**TRY IT:** When you retype the data, keep every line exactly as it appears.

**SUPPLIED RECORDS:**
* * *

Estimates, from a fitted model

Columns: ML-estimated lattice thermal conductivity κ_L [W/mK]; ML-estimated atomic volume [Å³ per atom]; ML-estimated Vickers hardness H_V [GPa]; ML-estimated melting point [K]; ML-estimated enthalpy of formation ΔH_f [eV/atom]
Ag3Gd (space group Pm-3m, #221): 1.91, 20.5, 1.66, 1200, -0.18
C0.95N0.05: 115, 9.03, 37.0, 1800, 0.05
EuSb6Pd: 1.12, 26.8, 2.56, 990, -0.48
ZrI0.9Mn0.1Sb: 1.95, 30.3, 2.52, 1400, -0.86
SnAlLa3Te7: 0.69, 32.4, 2.48, 1400, -1.30
AlEu3P3 (space group Cmce, #64): 2.08, 25.5, 4.02, 1700, -1.34
SiAsRh: 14.6, 15.49, 8.9, 1500, -0.55
CoOsSb6: 3.28, 23.5, 5.2, 1100, -0.16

Estimates, from a fitted model

# ML-estimated volume per atom V₀ [Å³/atom]; ML-estimated formation enthalpy per atom [eV/atom]; ML-estimated Debye temperature [K]; ML-estimated bulk modulus [gigapascals]
C6Cl4H4NS2Tl (P212121) = 16.80 -0.14 175 10.1
Tl1.6Cu3.4Ba2Ca3O11 = 13.70 -1.95 371 105
SbS = 25.5 -0.27 202 26.8
InSb0.25As0.75 = 29.3 -0.24 233 56
Zn3Pt2N = 13.41 -0.36 270 169
Sr2TbMnO6 = 13.24 -2.97 462 143
LuZn3 = 17.79 -0.37 293 83
Nd2CoMo5I2O13 = 14.95 -2.24 305 88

formula, method, remark, result
junction between In0.625Al0.375As0.625Sb0.375 and In0.5Al0.5As0.625Sb0.375 on InP(001), ML-HSE06 + spin-orbit coupling, this method failed a lab check, conduction band offset (In0.5Al0.5As0.625Sb0.375 relative to In0.625Al0.375As0.625Sb0.375) 0.17 eV
junction between In0.5Ga0.5As0.9375Sb0.0625 and Si0.4375Ge0.46875Sn0.09375 on InP(001), ML-HSE06 + spin-orbit coupling, this method failed a lab check, conduction band offset (Si0.4375Ge0.46875Sn0.09375 relative to In0.5Ga0.5As0.9375Sb0.0625) 0.20 eV
junction between AlAs1−xSbx (x = 0.9375) and InxAl1−xAs (x = 0.25) on InP(001), ML-HSE06 + spin-orbit coupling, this method failed a lab check, conduction band offset (In0.25Al0.75As relative to AlAs0.0625Sb0.9375) -0.10 eV
junction between In0.5625Al0.125Ga0.3125As and In0.5Al0.5As0.5P0.5 on GaAs(110), ML-HSE06 + spin-orbit coupling, this method failed a lab check, conduction band offset (In0.5Al0.5As0.5P0.5 relative to In0.5625Al0.125Ga0.3125As) 0.39 eV
junction between In0.125Al0.8125Ga0.0625N and AlxGa1−xN (x = 0.5) on Al0.125Ga0.875N(0001), ML-HSE06 + spin-orbit coupling, this method failed a lab check, conduction band offset (Al0.5Ga0.5N relative to In0.125Al0.8125Ga0.0625N) 0.03 eV
junction between In0.8125Ga0.1875As0.875Sb0.125 and InxAl1−xSb (x = 0.25) on AlSb(001), ML-HSE06 + spin-orbit coupling, this method failed a lab check, conduction band offset (In0.25Al0.75Sb relative to In0.8125Ga0.1875As0.875Sb0.125) 1.46 eV
junction between HgxCd1−xS (x = 0.1875) and GaAs on In0.6875Ga0.3125P(001), ML-HSE06 + spin-orbit coupling, this method failed a lab check, conduction band offset (GaAs relative to Hg0.1875Cd0.8125S) 0.59 eV
junction between In0.3125Ga0.6875As0.6875P0.3125 and Si1−xGex (x = 0.5) on GaAs(001), ML-HSE06 + spin-orbit coupling, this method failed a lab check, conduction band offset (Si0.5Ge0.5 relative to In0.3125Ga0.6875As0.6875P0.3125) -0.10 eV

# Machine-learning estimates

largely disordered Ca3Ba/a-HfO2, interfacial oxygen 4.5 nm⁻² by ML-r2SCAN (remark: a learned potential made the glass; this method failed a lab check) => Φm,eff 3.30 eV
LiNiAl2 [Fm-3m], (111) surface by ML-PBEsol => workfunction 3.28 eV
Neural-network predictions for possibly hypothetical materials

ML-r²SCAN+rVV10 shifted to the HSE06 gap run on C9H10BF3N3P (P21) finished: α_direct at λ = 589 nm = 0.0 per μm
ML-r2SCAN run on monoclinic O₃VB₈ (Pm) finished: magnetic moment per atom = 0.000 μ_B/atom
Q: What does ML-r2SCAN give for Mg6RhCu5 in Immm?
A: The estimated band gap is 0.0 eV.

Task: estimate the ML-r²SCAN+rVV10 result for AlInSi8BiAs in P2_1, No. 4.
Answer: estimated band gap 0.6 eV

Formula	Symmetry	System	Theory	VBM depth below vacuum [eV]
tetragonal sodium disulfide (NaS)	I4/mcm	(110) slab	ML-r2SCAN+rVV10	3.39
Hf6OsMo11O48	Cm	(010) surface	ML-r2SCAN+rVV10	7.09
orthorhombic Li$_6$AgAsSe$_6$(010)	Pmn2$_1$	-	ML-r2SCAN+rVV10	5.46
CsSrAs	P4/nmm	(001) surface	ML-r2SCAN+rVV10	2.08
CdTi2Cl6	P-31m	(0001) surface	ML-r2SCAN+rVV10	4.50
cubic ruthenium diselenide (RuSe$_2$)	Pa-3	(100) slab	ML-r2SCAN+rVV10	5.17
monoclinic Ba$_2$ZnAlO$_3$(PO$_4$)	P2$_1$	(101) slab	ML-DFT (r2SCAN)	4.93
orthorhombic magnesium aluminate (MgAl$_2$O$_4$)	Pmma	(011) slab	ML-DFT (r2SCAN)	6.39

* * *

**WRITTEN SOLUTION:**
Estimates, from a fitted model

Columns: ML-estimated lattice thermal conductivity κ_L [W/mK]; ML-estimated atomic volume [Å³ per atom]; ML-estimated Vickers hardness H_V [GPa]; ML-estimated melting point [K]; ML-estimated enthalpy of formation ΔH_f [eV/atom]
Ag3Gd (space group Pm-3m, #221): 1.91, 20.5, 1.66, 1200, -0.18
C0.95N0.05: 115, 9.03, 37.0, 1800, 0.05
EuSb6Pd: 1.12, 26.8, 2.56, 990, -0.48
ZrI0.9Mn0.1Sb: 1.95, 30.3, 2.52, 1400, -0.86
SnAlLa3Te7: 0.69, 32.4, 2.48, 1400, -1.30
AlEu3P3 (space group Cmce, #64): 2.08, 25.5, 4.02, 1700, -1.34
SiAsRh: 14.6, 15.49, 8.9, 1500, -0.55
CoOsSb6: 3.28, 23.5, 5.2, 1100, -0.16

Estimates, from a fitted model

# ML-estimated volume per atom V₀ [Å³/atom]; ML-estimated formation enthalpy per atom [eV/atom]; ML-estimated Debye temperature [K]; ML-estimated bulk modulus [gigapascals]
C6Cl4H4NS2Tl (P212121) = 16.80 -0.14 175 10.1
Tl1.6Cu3.4Ba2Ca3O11 = 13.70 -1.95 371 105
SbS = 25.5 -0.27 202 26.8
InSb0.25As0.75 = 29.3 -0.24 233 56
Zn3Pt2N = 13.41 -0.36 270 169
Sr2TbMnO6 = 13.24 -2.97 462 143
LuZn3 = 17.79 -0.37 293 83
Nd2CoMo5I2O13 = 14.95 -2.24 305 88

formula, method, remark, result
junction between In0.625Al0.375As0.625Sb0.375 and In0.5Al0.5As0.625Sb0.375 on InP(001), ML-HSE06 + spin-orbit coupling, this method failed a lab check, conduction band offset (In0.5Al0.5As0.625Sb0.375 relative to In0.625Al0.375As0.625Sb0.375) 0.17 eV
junction between In0.5Ga0.5As0.9375Sb0.0625 and Si0.4375Ge0.46875Sn0.09375 on InP(001), ML-HSE06 + spin-orbit coupling, this method failed a lab check, conduction band offset (Si0.4375Ge0.46875Sn0.09375 relative to In0.5Ga0.5As0.9375Sb0.0625) 0.20 eV
junction between AlAs1−xSbx (x = 0.9375) and InxAl1−xAs (x = 0.25) on InP(001), ML-HSE06 + spin-orbit coupling, this method failed a lab check, conduction band offset (In0.25Al0.75As relative to AlAs0.0625Sb0.9375) -0.10 eV
junction between In0.5625Al0.125Ga0.3125As and In0.5Al0.5As0.5P0.5 on GaAs(110), ML-HSE06 + spin-orbit coupling, this method failed a lab check, conduction band offset (In0.5Al0.5As0.5P0.5 relative to In0.5625Al0.125Ga0.3125As) 0.39 eV
junction between In0.125Al0.8125Ga0.0625N and AlxGa1−xN (x = 0.5) on Al0.125Ga0.875N(0001), ML-HSE06 + spin-orbit coupling, this method failed a lab check, conduction band offset (Al0.5Ga0.5N relative to In0.125Al0.8125Ga0.0625N) 0.03 eV
junction between In0.8125Ga0.1875As0.875Sb0.125 and InxAl1−xSb (x = 0.25) on AlSb(001), ML-HSE06 + spin-orbit coupling, this method failed a lab check, conduction band offset (In0.25Al0.75Sb relative to In0.8125Ga0.1875As0.875Sb0.125) 1.46 eV
junction between HgxCd1−xS (x = 0.1875) and GaAs on In0.6875Ga0.3125P(001), ML-HSE06 + spin-orbit coupling, this method failed a lab check, conduction band offset (GaAs relative to Hg0.1875Cd0.8125S) 0.59 eV
junction between In0.3125Ga0.6875As0.6875P0.3125 and Si1−xGex (x = 0.5) on GaAs(001), ML-HSE06 + spin-orbit coupling, this method failed a lab check, conduction band offset (Si0.5Ge0.5 relative to In0.3125Ga0.6875As0.6875P0.3125) -0.10 eV

# Machine-learning estimates

largely disordered Ca3Ba/a-HfO2, interfacial oxygen 4.5 nm⁻² by ML-r2SCAN (remark: a learned potential made the glass; this method failed a lab check) => Φm,eff 3.30 eV
LiNiAl2 [Fm-3m], (111) surface by ML-PBEsol => workfunction 3.28 eV
Neural-network predictions for possibly hypothetical materials

ML-r²SCAN+rVV10 shifted to the HSE06 gap run on C9H10BF3N3P (P21) finished: α_direct at λ = 589 nm = 0.0 per μm
ML-r2SCAN run on monoclinic O₃VB₈ (Pm) finished: magnetic moment per atom = 0.000 μ_B/atom
Q: What does ML-r2SCAN give for Mg6RhCu5 in Immm?
A: The estimated band gap is 0.0 eV.

Task: estimate the ML-r²SCAN+rVV10 result for AlInSi8BiAs in P2_1, No. 4.
Answer: estimated band gap 0.6 eV

Formula	Symmetry	System	Theory	VBM depth below vacuum [eV]
tetragonal sodium disulfide (NaS)	I4/mcm	(110) slab	ML-r2SCAN+rVV10	3.39
Hf6OsMo11O48	Cm	(010) surface	ML-r2SCAN+rVV10	7.09
orthorhombic Li$_6$AgAsSe$_6$(010)	Pmn2$_1$	-	ML-r2SCAN+rVV10	5.46
CsSrAs	P4/nmm	(001) surface	ML-r2SCAN+rVV10	2.08
CdTi2Cl6	P-31m	(0001) surface	ML-r2SCAN+rVV10	4.50
cubic ruthenium diselenide (RuSe$_2$)	Pa-3	(100) slab	ML-r2SCAN+rVV10	5.17
monoclinic Ba$_2$ZnAlO$_3$(PO$_4$)	P2$_1$	(101) slab	ML-DFT (r2SCAN)	4.93
orthorhombic magnesium aluminate (MgAl$_2$O$_4$)	Pmma	(011) slab	ML-DFT (r2SCAN)	6.39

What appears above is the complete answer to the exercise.